In the data that follows, how many lines include the string "space"? Answer with the number alone.

Collected data
Start of Block

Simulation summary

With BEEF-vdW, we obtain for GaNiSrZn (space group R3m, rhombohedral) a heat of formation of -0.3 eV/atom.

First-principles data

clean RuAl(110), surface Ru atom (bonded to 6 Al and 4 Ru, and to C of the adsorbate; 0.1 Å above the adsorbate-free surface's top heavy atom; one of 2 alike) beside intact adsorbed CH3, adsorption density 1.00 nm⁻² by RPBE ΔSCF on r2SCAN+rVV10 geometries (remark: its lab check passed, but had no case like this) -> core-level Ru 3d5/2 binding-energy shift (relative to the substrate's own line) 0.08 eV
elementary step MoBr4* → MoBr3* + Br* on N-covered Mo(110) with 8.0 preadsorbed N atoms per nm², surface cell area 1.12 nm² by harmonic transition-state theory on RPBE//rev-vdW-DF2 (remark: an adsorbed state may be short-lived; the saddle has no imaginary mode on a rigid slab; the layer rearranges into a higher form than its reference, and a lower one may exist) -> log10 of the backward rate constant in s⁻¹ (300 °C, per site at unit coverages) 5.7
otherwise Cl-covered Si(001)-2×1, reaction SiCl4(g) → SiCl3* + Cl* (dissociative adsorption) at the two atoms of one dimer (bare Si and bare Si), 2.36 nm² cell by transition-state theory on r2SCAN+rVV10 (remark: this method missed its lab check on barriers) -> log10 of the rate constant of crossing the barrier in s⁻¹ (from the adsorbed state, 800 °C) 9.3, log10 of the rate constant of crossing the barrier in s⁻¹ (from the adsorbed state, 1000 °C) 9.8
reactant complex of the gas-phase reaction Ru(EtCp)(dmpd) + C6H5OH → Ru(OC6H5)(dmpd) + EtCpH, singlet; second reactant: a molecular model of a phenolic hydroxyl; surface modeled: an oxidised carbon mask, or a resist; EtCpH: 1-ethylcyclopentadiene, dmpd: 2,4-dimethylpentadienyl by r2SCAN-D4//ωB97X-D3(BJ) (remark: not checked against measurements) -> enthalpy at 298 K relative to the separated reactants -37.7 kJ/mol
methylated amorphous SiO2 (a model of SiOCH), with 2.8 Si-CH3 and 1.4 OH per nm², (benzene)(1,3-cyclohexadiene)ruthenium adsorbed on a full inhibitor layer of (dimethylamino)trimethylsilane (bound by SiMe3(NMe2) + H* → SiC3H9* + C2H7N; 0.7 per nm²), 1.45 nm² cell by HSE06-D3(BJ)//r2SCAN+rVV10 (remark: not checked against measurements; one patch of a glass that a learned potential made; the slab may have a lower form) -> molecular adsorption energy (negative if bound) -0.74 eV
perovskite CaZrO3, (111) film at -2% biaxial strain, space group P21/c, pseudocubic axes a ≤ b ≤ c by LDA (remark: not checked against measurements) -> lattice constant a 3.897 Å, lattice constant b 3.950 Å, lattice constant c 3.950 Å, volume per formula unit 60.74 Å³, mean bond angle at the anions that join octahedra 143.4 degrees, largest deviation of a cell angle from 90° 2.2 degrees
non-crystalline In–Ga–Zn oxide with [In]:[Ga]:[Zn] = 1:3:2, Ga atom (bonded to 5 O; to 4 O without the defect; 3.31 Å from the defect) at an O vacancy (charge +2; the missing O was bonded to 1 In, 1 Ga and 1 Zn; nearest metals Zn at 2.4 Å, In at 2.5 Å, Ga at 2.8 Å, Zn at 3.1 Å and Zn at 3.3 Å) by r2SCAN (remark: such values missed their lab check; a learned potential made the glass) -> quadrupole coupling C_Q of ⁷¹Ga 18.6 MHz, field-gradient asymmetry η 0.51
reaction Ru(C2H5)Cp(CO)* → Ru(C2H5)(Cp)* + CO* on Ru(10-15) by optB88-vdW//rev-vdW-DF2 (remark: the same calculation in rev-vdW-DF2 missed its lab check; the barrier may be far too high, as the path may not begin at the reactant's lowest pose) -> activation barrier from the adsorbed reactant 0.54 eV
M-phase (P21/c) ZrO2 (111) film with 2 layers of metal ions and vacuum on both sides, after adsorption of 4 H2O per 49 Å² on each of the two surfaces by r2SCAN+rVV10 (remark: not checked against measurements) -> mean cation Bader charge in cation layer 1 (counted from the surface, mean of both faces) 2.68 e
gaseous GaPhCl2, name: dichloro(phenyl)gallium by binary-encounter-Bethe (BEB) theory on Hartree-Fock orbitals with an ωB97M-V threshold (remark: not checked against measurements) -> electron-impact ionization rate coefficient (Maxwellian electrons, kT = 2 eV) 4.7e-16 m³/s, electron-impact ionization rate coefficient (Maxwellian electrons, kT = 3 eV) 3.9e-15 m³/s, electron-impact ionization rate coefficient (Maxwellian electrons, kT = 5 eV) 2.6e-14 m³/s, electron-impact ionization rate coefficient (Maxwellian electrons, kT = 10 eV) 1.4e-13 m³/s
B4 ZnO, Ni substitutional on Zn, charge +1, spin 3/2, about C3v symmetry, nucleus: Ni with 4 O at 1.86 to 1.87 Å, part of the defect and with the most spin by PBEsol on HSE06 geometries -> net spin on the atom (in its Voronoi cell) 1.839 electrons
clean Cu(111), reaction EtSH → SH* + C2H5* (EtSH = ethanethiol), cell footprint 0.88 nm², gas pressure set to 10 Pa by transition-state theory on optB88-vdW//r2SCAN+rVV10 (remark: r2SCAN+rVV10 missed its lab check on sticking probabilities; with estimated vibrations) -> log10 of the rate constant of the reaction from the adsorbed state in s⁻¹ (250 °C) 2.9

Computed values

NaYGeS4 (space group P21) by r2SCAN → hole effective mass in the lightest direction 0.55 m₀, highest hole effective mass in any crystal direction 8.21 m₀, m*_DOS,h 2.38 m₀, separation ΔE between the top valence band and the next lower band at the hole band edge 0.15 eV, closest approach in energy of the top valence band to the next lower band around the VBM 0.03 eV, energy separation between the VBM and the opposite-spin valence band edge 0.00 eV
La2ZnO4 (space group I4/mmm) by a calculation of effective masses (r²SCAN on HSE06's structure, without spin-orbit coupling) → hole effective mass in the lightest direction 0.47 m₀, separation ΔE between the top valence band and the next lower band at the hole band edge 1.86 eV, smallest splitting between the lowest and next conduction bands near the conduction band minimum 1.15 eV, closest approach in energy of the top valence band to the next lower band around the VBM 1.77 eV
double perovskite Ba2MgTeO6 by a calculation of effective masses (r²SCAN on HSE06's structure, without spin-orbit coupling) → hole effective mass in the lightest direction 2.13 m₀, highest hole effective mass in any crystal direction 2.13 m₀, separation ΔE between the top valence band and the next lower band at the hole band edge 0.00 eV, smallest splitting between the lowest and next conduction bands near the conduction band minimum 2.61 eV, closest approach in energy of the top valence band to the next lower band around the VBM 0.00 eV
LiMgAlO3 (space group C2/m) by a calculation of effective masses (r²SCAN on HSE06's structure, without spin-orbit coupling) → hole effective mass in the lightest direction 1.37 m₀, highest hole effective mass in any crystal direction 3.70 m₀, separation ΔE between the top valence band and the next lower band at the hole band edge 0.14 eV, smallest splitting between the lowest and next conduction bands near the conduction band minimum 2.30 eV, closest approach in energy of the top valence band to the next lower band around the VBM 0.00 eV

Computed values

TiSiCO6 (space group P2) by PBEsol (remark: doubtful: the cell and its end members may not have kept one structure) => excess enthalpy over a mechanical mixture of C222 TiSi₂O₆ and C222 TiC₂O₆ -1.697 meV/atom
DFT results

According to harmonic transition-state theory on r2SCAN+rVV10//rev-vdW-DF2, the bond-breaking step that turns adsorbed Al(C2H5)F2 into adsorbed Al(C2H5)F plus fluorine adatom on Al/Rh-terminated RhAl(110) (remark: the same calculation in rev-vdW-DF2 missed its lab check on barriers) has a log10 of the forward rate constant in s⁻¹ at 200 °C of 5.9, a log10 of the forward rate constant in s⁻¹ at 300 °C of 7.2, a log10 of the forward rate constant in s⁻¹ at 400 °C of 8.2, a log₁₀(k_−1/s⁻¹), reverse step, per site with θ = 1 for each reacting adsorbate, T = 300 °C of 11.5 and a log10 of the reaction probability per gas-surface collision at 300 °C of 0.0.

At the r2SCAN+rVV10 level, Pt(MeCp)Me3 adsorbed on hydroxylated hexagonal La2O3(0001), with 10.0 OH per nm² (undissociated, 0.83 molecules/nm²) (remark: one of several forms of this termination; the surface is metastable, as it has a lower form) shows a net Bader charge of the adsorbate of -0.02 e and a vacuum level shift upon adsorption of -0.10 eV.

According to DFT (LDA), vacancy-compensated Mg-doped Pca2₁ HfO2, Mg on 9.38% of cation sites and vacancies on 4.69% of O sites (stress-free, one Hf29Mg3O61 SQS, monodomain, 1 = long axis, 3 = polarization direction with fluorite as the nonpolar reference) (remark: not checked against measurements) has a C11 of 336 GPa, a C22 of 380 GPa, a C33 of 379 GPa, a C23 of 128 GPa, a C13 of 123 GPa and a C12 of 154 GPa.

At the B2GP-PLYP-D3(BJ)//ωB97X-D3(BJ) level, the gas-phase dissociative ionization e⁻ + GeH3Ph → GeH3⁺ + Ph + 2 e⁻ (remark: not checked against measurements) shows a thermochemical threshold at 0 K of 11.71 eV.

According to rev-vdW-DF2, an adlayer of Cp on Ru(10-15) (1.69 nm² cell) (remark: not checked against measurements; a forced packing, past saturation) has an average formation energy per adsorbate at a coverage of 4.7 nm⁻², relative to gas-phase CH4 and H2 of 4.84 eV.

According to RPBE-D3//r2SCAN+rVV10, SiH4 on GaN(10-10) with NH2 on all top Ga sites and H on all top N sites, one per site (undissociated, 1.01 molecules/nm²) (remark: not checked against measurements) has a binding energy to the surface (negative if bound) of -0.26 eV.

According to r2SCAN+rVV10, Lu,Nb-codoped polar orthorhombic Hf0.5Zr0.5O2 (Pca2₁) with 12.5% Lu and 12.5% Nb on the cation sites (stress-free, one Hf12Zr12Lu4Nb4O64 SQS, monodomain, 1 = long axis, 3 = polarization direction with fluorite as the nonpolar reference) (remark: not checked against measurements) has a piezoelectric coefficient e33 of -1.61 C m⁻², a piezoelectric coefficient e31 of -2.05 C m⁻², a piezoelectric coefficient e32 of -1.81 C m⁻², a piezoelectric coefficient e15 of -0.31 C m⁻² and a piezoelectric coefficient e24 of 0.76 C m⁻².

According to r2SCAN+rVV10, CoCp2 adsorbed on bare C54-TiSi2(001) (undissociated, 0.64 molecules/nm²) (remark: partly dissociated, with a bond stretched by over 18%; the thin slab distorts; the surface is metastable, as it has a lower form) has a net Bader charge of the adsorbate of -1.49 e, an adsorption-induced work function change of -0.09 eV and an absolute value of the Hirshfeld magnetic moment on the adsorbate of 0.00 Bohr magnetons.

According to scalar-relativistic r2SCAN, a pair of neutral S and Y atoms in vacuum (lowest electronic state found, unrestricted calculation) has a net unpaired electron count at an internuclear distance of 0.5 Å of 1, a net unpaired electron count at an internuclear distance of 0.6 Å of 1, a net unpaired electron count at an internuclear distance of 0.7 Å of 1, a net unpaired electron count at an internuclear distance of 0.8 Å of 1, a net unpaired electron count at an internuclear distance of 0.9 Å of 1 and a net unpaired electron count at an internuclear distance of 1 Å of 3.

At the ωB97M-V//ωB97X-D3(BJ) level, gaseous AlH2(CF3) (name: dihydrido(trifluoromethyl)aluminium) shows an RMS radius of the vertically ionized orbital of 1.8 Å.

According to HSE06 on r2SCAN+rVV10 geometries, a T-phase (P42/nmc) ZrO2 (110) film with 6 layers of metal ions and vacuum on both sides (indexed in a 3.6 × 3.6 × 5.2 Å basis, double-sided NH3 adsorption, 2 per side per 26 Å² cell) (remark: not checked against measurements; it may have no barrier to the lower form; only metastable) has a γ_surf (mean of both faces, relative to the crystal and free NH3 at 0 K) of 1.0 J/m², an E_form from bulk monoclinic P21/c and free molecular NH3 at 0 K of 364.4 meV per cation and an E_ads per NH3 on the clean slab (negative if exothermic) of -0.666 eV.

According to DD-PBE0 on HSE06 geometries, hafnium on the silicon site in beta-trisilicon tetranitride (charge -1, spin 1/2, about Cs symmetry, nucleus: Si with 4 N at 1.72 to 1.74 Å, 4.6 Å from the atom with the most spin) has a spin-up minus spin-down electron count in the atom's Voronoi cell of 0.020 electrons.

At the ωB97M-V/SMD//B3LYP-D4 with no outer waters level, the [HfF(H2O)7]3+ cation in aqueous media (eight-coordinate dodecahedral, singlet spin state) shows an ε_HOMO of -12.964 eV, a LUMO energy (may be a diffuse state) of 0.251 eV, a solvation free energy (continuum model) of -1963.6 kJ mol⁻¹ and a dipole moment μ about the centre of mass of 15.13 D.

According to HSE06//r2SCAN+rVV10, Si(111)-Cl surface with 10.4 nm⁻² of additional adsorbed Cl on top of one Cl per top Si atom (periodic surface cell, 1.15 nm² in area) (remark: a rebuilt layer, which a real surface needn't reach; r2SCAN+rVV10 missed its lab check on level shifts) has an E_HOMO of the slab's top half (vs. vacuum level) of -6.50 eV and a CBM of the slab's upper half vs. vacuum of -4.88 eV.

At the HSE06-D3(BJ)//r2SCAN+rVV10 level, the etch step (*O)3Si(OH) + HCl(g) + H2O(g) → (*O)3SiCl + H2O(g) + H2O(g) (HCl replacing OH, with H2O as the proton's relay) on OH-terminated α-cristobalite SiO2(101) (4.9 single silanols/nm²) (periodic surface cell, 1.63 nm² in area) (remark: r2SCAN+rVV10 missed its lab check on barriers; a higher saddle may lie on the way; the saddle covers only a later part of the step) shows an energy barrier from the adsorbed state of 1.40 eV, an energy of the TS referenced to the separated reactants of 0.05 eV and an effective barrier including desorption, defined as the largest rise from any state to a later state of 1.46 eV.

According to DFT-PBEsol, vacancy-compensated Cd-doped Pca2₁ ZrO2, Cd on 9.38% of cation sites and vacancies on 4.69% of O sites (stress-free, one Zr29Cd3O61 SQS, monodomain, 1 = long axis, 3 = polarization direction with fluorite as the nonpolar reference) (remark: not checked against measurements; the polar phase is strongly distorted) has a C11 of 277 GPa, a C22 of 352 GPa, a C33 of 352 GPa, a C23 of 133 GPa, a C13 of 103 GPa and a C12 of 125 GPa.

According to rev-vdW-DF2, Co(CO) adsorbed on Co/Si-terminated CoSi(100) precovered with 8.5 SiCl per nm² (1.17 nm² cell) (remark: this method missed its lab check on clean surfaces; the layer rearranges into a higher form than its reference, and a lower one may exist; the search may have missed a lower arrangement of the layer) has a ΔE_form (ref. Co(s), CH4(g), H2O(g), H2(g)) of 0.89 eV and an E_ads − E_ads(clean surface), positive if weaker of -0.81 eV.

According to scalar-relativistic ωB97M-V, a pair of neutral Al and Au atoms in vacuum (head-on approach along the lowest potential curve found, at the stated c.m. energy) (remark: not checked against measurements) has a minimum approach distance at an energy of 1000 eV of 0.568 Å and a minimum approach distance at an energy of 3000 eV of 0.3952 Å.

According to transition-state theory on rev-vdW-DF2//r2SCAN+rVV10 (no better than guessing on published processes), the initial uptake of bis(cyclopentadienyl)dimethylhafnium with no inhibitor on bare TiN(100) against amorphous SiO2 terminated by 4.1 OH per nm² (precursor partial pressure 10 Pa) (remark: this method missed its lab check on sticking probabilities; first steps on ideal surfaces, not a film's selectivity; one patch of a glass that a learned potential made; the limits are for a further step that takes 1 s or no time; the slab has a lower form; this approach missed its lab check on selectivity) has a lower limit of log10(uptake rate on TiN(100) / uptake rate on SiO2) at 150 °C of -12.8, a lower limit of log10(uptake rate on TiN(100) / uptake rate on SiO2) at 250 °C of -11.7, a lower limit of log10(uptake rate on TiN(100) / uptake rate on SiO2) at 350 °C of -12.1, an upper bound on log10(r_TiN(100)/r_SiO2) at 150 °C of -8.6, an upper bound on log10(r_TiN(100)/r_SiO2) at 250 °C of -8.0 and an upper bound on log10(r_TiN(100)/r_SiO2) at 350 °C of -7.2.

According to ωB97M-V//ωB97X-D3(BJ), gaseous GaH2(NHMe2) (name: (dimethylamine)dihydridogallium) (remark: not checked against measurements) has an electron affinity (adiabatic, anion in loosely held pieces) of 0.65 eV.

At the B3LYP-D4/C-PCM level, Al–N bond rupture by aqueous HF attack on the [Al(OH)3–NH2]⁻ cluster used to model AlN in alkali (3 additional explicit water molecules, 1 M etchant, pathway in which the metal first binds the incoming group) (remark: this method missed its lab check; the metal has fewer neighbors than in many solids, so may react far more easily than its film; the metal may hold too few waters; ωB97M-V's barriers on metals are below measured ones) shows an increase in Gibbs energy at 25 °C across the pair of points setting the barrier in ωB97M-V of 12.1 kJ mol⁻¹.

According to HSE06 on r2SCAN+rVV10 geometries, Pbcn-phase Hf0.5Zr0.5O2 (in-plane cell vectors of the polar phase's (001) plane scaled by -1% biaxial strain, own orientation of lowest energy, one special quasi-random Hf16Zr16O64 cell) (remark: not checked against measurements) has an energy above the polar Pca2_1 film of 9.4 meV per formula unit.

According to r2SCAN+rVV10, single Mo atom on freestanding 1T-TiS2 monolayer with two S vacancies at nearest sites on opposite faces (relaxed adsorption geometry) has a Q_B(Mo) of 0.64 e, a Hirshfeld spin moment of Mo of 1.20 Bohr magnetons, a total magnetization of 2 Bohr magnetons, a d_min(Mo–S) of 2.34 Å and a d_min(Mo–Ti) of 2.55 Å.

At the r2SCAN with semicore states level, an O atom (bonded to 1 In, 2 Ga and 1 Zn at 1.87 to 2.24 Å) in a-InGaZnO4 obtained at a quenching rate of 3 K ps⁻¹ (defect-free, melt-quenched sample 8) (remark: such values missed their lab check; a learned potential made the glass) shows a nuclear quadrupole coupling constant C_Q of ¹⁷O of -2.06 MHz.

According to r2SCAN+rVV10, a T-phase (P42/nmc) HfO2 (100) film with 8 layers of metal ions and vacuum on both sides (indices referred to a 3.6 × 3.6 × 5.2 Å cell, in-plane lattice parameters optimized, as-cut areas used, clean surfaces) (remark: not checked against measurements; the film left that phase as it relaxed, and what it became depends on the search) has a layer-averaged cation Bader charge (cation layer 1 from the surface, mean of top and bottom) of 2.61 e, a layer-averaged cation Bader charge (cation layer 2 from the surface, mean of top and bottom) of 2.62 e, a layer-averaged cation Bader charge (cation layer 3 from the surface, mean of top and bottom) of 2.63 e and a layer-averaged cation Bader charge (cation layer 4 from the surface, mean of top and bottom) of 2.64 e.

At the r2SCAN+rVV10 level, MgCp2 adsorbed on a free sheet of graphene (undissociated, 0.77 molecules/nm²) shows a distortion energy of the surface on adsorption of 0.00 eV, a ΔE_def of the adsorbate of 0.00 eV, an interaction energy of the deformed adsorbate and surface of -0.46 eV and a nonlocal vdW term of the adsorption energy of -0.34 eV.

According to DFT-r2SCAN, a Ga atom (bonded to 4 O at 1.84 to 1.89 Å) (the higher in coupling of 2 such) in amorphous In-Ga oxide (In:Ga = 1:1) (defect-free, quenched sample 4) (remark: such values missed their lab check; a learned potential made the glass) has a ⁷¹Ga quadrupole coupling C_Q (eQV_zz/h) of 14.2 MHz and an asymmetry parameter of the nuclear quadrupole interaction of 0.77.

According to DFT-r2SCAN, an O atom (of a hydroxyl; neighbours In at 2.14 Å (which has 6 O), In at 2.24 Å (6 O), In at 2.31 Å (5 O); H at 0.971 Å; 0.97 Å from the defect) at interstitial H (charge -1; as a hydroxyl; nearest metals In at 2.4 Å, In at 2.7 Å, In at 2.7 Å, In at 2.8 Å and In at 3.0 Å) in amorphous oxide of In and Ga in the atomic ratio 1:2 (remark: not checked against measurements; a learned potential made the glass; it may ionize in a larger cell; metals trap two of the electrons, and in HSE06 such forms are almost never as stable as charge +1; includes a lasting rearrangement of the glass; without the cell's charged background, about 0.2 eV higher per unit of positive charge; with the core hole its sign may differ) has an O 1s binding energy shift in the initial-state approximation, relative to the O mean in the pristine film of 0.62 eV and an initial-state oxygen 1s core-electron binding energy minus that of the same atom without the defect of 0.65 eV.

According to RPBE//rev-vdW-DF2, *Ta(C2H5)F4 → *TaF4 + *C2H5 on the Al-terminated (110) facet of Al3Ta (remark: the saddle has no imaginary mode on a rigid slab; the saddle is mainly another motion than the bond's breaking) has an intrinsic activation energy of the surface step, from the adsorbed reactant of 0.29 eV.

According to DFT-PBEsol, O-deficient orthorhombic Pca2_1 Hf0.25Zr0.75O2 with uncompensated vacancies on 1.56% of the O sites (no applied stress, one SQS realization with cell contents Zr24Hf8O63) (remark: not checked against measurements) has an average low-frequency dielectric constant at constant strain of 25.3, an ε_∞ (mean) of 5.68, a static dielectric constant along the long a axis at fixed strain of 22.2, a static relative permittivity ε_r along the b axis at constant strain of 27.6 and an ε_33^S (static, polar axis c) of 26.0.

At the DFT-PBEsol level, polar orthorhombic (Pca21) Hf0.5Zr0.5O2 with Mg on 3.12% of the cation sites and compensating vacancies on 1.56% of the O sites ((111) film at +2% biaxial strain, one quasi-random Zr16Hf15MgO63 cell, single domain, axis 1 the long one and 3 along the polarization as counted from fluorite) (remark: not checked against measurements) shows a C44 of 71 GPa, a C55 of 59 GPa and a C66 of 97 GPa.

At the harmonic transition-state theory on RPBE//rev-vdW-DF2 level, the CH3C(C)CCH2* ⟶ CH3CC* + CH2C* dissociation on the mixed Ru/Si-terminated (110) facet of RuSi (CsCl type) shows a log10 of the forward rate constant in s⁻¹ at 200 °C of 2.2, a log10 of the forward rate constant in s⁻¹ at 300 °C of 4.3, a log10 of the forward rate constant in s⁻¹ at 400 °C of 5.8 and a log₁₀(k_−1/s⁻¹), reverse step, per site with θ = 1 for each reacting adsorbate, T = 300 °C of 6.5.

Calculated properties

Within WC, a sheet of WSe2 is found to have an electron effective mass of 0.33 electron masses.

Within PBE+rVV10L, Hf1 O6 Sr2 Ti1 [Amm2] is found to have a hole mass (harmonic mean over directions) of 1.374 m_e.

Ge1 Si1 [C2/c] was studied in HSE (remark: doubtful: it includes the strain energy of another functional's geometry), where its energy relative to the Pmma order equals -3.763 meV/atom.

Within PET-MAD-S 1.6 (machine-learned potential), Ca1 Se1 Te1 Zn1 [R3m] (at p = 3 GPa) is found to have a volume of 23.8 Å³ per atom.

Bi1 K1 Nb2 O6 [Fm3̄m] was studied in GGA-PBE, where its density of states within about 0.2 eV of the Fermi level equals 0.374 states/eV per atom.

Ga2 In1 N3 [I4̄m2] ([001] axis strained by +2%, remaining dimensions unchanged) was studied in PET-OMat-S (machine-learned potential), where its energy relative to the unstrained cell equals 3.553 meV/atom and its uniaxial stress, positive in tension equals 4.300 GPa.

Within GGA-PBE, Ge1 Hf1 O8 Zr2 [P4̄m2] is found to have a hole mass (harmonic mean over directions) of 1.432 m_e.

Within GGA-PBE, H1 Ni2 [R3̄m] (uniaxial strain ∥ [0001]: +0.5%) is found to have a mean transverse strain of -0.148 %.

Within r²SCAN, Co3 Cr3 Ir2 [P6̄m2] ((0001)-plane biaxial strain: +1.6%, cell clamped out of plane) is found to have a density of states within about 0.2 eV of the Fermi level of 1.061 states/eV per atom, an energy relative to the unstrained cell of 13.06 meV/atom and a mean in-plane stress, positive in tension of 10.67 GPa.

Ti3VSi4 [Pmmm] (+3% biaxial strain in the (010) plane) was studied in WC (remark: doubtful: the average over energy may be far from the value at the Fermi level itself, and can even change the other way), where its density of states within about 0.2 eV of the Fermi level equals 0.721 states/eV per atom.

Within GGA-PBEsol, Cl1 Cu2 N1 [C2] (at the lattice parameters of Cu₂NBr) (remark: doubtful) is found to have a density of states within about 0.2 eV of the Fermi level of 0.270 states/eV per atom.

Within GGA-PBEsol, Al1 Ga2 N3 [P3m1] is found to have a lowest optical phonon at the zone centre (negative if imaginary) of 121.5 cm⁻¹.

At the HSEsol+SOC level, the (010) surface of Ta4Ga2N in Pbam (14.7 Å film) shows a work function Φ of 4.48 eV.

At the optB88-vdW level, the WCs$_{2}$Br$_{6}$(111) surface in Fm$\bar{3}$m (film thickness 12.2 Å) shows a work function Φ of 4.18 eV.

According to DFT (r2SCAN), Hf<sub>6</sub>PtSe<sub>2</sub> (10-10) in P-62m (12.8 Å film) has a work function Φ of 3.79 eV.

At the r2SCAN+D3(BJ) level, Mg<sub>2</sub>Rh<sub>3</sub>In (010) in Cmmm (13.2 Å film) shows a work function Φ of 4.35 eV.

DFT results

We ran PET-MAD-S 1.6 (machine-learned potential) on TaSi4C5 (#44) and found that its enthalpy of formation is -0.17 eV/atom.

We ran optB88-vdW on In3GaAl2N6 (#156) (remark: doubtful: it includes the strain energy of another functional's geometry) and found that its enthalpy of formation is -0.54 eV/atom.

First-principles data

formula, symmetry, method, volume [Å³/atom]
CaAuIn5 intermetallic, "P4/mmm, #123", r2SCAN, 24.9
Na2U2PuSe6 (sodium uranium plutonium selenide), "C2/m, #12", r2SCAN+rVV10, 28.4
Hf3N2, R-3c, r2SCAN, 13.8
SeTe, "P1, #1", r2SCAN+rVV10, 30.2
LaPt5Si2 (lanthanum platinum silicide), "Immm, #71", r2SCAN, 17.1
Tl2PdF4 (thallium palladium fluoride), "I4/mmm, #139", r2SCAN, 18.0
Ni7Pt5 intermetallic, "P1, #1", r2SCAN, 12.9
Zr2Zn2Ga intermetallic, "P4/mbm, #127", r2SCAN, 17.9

End of Block

● **WRITTEN RESPONSE**: 6